• WHAT YOU HAVE TO DO: The complete listing should be restated word for word.

• RECORDS SHOWN:

Crystal; Symmetry; Case; Method; Remark; Result; measured
SnReS2Se2; P3m1; -; r2SCAN meta-GGA; doubtful: it includes the strain energy of another functional's geometry; E_form -0.14 eV/atom; -
IrPt; R-3m; -; r2SCAN meta-GGA; -; "cell length a 2.767 Å; c lattice constant 13.38 Å; volumetric mass density 21.74 g/cm^3; mean nearest-neighbour distance 2.744 Å; distance from iridium to the closest atom in its first coordination shell 2.744 Å; distance from Ir to its farthest first-shell neighbor 2.767 Å"; -
InYAl2N4; Cm; -; DFT (PBEsol); -; ⟨d⟩ from the Y site to its 4 NNs 2.179 Å; -
YZn3C2; P6/mmm; -; revPBE; -; density of states N(E) averaged over approximately EF ± 0.2 eV 0.416 states/eV per atom; -
SnS2; I-42d; +1.2% biaxial strain in the (001) plane; HSE06@PBE; -; calculated bandgap energy 2.87 eV; unstrained SnS2 (P-3m1): band gap = 2.2 eV (298 K, direct)
Sb2S3; -; freestanding sheet; PET-OMAD-S+D3(BJ) (machine-learned potential); -; in-plane ⟨Y2D⟩ 51.47 N/m; -
SrHfO3; Cmcm; +1% uniaxial strain along [100]; DFT (PBE); -; electron effective mass 0.58 m₀; -
Hf2Ti2C3N; R-3m; [0001] axis strained uniaxially by +3%; DFT (PBE); -; "cell length a 3.161 Å; c lattice constant 31.71 Å; volumetric mass density 9.127 g/cm^3; mean nearest-neighbour distance 2.235 Å; distance from hafnium to the closest atom in its first coordination shell 2.236 Å; distance from Hf to its farthest first-shell neighbor 2.323 Å"; -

• RESPONSE AREA:
Crystal; Symmetry; Case; Method; Remark; Result; measured
SnReS2Se2; P3m1; -; r2SCAN meta-GGA; doubtful: it includes the strain energy of another functional's geometry; E_form -0.14 eV/atom; -
IrPt; R-3m; -; r2SCAN meta-GGA; -; "cell length a 2.767 Å; c lattice constant 13.38 Å; volumetric mass density 21.74 g/cm^3; mean nearest-neighbour distance 2.744 Å; distance from iridium to the closest atom in its first coordination shell 2.744 Å; distance from Ir to its farthest first-shell neighbor 2.767 Å"; -
InYAl2N4; Cm; -; DFT (PBEsol); -; ⟨d⟩ from the Y site to its 4 NNs 2.179 Å; -
YZn3C2; P6/mmm; -; revPBE; -; density of states N(E) averaged over approximately EF ± 0.2 eV 0.416 states/eV per atom; -
SnS2; I-42d; +1.2% biaxial strain in the (001) plane; HSE06@PBE; -; calculated bandgap energy 2.87 eV; unstrained SnS2 (P-3m1): band gap = 2.2 eV (298 K, direct)
Sb2S3; -; freestanding sheet; PET-OMAD-S+D3(BJ) (machine-learned potential); -; in-plane ⟨Y2D⟩ 51.47 N/m; -
SrHfO3; Cmcm; +1% uniaxial strain along [100]; DFT (PBE); -; electron effective mass 0.58 m₀; -
Hf2Ti2C3N; R-3m; [0001] axis strained uniaxially by +3%; DFT (PBE); -; "cell length a 3.161 Å; c lattice constant 31.71 Å; volumetric mass density 9.127 g/cm^3; mean nearest-neighbour distance 2.235 Å; distance from hafnium to the closest atom in its first coordination shell 2.236 Å; distance from Hf to its farthest first-shell neighbor 2.323 Å"; -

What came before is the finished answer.